* _EXERCISE INSTRUCTIONS_
Take the data below and extract the lines from the one with "Within ML-LDA, Hf2Sc6In3Co2Pd10" to the one with "ZrClS (C2/m) was", inclusive, exactly as written.

* _SOURCE DATA_

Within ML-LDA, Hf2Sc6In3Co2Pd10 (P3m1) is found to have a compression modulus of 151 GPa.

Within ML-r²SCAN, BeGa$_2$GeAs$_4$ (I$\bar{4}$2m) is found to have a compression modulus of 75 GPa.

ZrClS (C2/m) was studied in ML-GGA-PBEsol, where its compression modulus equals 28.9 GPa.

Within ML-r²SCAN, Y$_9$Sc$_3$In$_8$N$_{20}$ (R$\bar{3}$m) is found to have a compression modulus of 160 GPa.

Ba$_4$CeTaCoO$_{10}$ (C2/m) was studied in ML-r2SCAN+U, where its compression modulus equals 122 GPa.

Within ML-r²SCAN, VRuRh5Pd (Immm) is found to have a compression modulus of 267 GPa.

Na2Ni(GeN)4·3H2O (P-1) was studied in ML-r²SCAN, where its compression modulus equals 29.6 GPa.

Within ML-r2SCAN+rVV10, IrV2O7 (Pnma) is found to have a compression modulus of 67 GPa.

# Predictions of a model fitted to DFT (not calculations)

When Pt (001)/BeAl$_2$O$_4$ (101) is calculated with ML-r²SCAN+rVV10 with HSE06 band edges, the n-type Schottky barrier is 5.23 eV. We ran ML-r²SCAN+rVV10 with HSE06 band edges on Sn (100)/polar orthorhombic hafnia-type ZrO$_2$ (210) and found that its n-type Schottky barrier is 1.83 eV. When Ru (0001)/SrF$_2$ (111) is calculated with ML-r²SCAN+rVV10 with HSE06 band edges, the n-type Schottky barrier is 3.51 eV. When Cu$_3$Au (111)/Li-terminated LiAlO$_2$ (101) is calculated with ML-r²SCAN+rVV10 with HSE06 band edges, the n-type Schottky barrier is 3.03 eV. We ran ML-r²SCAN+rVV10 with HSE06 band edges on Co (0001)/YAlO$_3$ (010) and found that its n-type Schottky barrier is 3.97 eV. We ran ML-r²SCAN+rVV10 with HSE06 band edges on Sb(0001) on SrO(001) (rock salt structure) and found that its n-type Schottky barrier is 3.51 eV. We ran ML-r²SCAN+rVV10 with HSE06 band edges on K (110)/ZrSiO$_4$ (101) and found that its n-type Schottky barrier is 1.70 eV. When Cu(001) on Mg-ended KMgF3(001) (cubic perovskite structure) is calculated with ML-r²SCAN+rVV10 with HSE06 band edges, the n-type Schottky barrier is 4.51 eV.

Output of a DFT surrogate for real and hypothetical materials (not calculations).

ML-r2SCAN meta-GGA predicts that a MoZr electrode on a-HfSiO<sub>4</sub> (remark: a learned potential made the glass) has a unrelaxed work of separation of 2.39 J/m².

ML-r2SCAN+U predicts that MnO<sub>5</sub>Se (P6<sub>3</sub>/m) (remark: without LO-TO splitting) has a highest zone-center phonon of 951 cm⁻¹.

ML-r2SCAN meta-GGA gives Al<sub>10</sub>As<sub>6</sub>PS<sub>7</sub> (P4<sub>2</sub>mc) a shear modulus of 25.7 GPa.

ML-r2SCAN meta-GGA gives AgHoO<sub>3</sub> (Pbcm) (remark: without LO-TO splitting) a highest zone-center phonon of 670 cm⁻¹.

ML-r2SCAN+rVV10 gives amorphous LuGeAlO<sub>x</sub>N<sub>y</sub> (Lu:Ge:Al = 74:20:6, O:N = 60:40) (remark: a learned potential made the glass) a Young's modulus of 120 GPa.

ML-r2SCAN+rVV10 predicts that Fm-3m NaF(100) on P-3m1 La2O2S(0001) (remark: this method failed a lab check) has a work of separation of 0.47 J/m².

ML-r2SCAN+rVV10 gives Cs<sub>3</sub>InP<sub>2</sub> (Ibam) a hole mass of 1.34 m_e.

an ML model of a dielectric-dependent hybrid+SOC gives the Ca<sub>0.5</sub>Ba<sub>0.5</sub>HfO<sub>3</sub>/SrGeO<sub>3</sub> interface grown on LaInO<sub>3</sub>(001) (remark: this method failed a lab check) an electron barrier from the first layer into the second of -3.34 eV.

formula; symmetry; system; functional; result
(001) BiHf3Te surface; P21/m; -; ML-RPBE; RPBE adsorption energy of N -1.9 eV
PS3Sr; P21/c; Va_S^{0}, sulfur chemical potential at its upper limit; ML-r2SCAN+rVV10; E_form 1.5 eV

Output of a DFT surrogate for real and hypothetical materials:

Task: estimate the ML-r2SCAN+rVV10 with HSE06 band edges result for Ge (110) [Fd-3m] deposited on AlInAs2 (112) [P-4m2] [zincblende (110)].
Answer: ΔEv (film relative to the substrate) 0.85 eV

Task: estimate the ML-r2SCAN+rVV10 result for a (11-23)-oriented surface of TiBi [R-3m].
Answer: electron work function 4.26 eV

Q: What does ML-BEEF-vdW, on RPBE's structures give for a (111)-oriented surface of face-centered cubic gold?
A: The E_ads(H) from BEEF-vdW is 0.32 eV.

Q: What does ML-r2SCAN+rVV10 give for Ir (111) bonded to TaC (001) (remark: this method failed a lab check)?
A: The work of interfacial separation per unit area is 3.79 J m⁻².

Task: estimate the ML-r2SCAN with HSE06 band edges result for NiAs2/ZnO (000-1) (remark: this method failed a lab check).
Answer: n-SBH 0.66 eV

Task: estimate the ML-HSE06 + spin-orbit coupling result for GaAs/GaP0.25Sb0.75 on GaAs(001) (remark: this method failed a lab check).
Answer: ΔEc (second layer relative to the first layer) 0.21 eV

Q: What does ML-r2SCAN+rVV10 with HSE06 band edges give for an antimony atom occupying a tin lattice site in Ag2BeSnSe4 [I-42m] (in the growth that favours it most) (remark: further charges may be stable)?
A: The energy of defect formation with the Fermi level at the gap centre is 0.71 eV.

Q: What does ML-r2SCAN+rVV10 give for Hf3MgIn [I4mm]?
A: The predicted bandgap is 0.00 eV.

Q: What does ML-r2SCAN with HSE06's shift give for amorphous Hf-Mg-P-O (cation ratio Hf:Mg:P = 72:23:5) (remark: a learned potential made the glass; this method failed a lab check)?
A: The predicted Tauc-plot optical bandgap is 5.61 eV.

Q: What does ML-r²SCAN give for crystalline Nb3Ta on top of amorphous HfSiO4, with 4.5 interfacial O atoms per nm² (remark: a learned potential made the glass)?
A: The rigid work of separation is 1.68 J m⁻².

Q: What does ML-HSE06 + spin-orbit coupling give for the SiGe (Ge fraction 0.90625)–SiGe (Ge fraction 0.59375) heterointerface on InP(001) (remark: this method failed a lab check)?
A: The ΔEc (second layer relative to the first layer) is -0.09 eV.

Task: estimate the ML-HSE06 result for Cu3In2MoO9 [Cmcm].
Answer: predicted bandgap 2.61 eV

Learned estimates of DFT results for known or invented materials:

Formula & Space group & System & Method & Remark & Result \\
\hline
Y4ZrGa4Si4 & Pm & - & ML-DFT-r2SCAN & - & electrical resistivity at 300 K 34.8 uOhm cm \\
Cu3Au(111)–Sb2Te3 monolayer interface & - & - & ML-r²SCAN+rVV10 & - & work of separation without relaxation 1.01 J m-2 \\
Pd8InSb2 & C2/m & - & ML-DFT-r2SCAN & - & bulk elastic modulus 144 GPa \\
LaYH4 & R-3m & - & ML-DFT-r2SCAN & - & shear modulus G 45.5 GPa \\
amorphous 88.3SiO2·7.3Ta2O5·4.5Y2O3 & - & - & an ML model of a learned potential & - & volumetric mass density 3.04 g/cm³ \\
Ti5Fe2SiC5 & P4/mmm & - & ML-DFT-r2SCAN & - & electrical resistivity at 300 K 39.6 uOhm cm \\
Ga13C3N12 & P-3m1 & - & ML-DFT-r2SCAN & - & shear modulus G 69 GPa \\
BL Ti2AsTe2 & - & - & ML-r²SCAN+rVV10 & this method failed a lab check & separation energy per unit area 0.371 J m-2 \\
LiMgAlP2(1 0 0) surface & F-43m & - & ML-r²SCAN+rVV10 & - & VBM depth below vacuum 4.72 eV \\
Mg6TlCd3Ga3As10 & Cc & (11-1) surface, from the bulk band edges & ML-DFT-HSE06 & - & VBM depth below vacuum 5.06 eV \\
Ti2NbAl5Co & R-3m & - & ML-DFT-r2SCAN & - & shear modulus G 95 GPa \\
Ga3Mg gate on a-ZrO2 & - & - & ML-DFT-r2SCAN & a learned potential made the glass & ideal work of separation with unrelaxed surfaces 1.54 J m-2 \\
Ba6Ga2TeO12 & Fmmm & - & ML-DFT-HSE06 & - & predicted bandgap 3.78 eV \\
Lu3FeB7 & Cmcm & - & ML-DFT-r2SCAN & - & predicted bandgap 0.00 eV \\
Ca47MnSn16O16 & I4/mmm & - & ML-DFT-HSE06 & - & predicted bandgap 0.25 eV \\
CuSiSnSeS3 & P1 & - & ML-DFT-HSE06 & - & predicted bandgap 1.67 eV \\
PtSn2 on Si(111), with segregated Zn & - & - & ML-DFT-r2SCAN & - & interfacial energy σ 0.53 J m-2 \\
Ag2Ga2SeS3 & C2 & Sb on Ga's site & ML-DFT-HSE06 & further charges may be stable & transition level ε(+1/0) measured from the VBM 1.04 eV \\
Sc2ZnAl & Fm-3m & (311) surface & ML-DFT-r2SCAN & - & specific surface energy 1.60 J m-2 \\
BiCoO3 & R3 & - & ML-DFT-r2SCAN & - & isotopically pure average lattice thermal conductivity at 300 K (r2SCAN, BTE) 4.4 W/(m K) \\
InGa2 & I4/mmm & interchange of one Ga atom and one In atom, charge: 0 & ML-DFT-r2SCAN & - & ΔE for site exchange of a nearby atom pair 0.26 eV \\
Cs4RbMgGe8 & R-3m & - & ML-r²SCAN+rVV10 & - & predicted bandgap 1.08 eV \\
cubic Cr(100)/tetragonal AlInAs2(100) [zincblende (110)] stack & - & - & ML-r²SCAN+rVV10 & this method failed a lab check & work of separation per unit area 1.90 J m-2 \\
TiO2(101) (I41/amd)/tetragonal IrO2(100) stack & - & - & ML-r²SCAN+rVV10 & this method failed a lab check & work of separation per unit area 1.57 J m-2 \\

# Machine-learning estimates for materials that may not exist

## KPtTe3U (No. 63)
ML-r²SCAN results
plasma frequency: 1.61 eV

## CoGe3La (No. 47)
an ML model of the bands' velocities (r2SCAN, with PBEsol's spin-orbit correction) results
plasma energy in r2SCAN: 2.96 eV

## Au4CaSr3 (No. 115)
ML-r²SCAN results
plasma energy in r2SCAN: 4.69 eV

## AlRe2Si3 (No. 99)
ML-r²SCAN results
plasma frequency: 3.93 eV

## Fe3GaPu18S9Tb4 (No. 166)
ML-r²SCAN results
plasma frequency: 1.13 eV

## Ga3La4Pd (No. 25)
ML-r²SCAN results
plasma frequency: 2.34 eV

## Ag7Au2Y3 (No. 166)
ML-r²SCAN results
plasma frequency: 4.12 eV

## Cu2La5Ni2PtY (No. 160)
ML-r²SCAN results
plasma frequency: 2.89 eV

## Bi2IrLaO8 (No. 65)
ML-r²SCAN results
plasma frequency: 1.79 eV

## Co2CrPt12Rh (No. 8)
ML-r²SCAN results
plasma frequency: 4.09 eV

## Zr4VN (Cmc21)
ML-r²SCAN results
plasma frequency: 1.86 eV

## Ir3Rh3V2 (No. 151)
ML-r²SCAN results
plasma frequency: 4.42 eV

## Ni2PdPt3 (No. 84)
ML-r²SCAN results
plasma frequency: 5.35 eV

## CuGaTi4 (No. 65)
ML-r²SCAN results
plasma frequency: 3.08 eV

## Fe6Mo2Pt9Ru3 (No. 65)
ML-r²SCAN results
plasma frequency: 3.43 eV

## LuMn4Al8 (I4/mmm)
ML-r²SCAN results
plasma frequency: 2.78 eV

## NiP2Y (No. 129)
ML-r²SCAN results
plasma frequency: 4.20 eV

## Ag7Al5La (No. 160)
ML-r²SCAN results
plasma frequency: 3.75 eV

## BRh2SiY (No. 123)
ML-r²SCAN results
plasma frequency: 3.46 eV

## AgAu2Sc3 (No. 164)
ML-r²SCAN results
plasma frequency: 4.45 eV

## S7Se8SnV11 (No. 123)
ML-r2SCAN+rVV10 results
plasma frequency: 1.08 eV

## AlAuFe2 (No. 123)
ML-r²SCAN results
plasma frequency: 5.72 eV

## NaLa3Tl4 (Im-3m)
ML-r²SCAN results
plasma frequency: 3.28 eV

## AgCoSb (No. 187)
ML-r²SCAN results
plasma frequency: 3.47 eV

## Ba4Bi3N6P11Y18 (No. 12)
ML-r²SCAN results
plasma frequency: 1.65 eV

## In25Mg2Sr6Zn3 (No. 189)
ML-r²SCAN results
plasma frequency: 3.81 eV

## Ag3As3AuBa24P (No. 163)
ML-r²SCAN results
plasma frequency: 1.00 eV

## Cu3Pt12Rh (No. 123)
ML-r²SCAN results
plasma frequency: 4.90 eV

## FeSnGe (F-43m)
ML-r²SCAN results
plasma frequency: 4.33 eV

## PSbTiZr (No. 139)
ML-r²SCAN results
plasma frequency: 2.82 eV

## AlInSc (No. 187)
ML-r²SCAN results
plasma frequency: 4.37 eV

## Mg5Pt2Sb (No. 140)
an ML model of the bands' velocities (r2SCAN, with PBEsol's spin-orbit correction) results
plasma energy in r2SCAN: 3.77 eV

==

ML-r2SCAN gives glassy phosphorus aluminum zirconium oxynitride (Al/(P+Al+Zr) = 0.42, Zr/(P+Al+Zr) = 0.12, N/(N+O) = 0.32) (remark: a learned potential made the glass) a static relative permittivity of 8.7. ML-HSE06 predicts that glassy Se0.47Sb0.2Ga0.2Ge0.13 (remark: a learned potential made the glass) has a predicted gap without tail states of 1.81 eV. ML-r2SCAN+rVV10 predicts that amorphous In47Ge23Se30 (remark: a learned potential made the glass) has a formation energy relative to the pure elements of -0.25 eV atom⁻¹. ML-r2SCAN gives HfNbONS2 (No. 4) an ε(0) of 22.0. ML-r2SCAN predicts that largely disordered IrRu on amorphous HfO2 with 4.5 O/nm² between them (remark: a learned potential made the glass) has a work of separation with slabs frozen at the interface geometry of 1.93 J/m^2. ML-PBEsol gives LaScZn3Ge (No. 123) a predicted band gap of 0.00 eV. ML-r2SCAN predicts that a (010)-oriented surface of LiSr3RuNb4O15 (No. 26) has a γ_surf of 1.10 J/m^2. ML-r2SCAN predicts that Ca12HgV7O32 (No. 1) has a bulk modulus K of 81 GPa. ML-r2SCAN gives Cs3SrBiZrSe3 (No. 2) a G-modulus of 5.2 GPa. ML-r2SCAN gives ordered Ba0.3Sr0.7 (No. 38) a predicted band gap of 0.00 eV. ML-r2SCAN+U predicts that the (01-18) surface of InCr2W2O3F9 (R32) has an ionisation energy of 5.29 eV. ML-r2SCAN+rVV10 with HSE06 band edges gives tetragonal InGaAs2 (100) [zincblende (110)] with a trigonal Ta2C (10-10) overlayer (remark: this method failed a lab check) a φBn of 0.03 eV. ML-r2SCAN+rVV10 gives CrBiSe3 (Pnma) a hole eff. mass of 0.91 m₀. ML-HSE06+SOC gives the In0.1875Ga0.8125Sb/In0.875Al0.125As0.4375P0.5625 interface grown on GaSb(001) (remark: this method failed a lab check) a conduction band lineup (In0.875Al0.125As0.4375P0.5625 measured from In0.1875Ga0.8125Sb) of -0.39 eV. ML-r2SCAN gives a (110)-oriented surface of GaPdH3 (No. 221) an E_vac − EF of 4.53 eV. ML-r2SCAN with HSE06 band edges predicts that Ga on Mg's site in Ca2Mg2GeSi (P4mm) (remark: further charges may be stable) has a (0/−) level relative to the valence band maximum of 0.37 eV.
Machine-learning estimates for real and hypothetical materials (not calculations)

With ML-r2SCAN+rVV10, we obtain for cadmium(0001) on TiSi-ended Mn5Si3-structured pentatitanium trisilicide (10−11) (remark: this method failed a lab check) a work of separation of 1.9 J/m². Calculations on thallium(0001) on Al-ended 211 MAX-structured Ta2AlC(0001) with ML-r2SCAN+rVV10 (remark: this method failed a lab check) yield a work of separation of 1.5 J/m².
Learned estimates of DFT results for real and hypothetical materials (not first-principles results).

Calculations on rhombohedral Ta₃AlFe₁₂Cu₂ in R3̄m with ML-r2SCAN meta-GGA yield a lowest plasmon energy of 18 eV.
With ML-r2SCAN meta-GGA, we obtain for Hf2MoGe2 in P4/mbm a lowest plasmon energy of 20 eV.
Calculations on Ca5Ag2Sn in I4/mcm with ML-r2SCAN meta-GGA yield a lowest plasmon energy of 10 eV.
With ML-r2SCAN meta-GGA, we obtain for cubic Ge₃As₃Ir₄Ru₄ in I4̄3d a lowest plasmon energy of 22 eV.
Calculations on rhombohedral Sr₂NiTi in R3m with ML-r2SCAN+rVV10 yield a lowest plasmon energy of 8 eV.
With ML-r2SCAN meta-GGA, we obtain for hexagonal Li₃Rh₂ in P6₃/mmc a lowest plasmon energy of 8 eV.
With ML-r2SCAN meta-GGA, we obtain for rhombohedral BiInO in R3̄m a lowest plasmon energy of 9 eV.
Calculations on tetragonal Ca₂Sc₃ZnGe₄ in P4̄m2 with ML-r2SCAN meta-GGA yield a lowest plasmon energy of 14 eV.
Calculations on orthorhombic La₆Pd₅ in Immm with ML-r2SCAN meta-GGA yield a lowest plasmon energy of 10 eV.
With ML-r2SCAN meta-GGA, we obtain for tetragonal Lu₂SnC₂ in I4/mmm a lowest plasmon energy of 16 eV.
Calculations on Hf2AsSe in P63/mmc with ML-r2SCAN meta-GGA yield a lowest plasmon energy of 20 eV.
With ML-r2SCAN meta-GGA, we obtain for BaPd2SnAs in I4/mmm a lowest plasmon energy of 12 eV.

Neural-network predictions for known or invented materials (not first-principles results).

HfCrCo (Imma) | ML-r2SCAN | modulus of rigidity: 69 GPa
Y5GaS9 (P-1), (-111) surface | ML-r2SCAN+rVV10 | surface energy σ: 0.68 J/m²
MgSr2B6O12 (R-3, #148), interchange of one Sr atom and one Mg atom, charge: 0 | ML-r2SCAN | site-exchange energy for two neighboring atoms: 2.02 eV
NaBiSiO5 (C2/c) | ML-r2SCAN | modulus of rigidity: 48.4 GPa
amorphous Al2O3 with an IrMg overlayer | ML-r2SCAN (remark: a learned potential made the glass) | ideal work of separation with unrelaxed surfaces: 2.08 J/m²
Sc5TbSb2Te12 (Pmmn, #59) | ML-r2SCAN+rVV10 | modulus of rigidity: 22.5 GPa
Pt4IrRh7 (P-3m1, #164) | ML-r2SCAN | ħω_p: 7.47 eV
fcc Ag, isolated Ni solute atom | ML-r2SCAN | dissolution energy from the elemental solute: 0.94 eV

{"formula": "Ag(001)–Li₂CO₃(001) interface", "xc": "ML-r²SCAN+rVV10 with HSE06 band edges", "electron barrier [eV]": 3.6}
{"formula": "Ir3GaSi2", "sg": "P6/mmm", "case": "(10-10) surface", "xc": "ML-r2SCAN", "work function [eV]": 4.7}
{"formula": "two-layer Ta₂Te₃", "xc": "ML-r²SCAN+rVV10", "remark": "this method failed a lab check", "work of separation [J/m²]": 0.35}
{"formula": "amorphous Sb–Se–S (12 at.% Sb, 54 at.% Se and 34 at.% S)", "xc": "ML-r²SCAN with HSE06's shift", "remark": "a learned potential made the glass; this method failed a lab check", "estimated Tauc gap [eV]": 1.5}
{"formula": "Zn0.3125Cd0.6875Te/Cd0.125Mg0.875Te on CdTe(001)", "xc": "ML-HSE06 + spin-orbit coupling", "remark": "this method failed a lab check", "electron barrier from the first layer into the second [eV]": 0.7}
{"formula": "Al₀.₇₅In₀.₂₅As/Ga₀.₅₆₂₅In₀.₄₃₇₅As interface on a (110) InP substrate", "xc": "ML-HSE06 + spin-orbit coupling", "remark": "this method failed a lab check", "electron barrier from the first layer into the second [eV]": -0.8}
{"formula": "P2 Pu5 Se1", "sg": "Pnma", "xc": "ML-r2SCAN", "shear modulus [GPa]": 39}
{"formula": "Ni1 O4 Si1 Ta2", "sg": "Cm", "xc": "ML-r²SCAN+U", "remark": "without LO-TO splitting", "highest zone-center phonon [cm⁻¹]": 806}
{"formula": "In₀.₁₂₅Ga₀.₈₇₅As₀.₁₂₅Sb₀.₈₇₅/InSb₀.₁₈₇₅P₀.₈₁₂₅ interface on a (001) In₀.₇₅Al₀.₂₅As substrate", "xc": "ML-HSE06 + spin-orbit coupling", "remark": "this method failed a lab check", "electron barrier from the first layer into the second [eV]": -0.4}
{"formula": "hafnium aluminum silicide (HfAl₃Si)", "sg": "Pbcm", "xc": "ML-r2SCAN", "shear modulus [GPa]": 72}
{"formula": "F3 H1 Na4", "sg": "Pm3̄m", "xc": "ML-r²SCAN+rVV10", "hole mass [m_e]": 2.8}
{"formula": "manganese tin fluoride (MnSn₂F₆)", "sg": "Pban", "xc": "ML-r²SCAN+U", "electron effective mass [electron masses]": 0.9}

* _RESPONSE BOX_
Within ML-LDA, Hf2Sc6In3Co2Pd10 (P3m1) is found to have a compression modulus of 151 GPa.

Within ML-r²SCAN, BeGa$_2$GeAs$_4$ (I$\bar{4}$2m) is found to have a compression modulus of 75 GPa.

ZrClS (C2/m) was studied in ML-GGA-PBEsol, where its compression modulus equals 28.9 GPa.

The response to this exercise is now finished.